**Task instructions:** Transcribe the listing word for word. Begin at its first line and end with the line containing "When Li3PO4 (110)".

**Records supplied:**
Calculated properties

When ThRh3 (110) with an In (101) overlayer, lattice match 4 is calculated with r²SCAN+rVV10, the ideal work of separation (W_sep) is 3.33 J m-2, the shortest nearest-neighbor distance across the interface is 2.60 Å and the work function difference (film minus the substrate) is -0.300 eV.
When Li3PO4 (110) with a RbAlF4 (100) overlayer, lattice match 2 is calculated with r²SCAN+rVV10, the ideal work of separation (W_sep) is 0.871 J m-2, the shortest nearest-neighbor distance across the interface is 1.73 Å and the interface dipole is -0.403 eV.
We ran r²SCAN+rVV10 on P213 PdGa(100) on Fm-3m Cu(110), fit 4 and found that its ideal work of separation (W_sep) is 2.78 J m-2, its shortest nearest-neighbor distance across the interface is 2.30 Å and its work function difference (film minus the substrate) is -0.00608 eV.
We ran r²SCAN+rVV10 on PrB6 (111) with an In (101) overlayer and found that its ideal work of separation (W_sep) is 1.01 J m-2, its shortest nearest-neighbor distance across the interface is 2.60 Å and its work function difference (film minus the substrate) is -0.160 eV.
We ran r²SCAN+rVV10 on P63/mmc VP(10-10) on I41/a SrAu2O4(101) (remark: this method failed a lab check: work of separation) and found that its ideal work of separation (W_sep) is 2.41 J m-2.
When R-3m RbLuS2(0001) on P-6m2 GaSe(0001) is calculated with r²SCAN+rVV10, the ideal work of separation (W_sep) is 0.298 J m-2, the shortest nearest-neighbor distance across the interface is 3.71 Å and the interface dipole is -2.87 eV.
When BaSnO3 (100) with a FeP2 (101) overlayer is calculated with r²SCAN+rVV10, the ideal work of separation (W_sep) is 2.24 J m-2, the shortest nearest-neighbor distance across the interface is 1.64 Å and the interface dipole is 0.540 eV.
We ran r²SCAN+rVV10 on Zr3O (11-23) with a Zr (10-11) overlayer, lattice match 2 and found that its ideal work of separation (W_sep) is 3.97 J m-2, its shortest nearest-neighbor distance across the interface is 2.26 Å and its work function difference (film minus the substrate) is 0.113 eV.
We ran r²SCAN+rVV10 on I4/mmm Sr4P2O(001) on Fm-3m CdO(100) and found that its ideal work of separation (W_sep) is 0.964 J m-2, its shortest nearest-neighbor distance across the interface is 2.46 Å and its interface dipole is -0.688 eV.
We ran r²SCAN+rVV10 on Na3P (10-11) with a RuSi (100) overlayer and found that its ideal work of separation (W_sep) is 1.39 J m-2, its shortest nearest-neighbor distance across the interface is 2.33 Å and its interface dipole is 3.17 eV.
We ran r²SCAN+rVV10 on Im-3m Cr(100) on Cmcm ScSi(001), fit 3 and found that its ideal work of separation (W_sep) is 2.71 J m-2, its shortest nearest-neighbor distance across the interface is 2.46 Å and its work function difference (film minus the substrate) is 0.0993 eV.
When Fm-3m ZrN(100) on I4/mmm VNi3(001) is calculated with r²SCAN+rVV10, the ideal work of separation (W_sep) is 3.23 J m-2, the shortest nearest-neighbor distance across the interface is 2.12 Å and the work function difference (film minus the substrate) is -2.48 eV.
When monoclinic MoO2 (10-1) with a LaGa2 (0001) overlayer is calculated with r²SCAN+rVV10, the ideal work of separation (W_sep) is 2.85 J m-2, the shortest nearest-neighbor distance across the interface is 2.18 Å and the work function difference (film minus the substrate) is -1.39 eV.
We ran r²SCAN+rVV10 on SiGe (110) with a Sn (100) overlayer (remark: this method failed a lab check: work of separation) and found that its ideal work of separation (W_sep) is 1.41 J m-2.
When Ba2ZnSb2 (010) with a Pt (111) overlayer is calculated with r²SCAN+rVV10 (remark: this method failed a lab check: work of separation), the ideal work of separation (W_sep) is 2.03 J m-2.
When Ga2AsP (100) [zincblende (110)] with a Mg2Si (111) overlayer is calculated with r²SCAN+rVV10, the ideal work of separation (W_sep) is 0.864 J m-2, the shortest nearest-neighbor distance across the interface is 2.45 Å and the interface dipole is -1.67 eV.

**Answer to this problem:**
Calculated properties

When ThRh3 (110) with an In (101) overlayer, lattice match 4 is calculated with r²SCAN+rVV10, the ideal work of separation (W_sep) is 3.33 J m-2, the shortest nearest-neighbor distance across the interface is 2.60 Å and the work function difference (film minus the substrate) is -0.300 eV.
When Li3PO4 (110) with a RbAlF4 (100) overlayer, lattice match 2 is calculated with r²SCAN+rVV10, the ideal work of separation (W_sep) is 0.871 J m-2, the shortest nearest-neighbor distance across the interface is 1.73 Å and the interface dipole is -0.403 eV.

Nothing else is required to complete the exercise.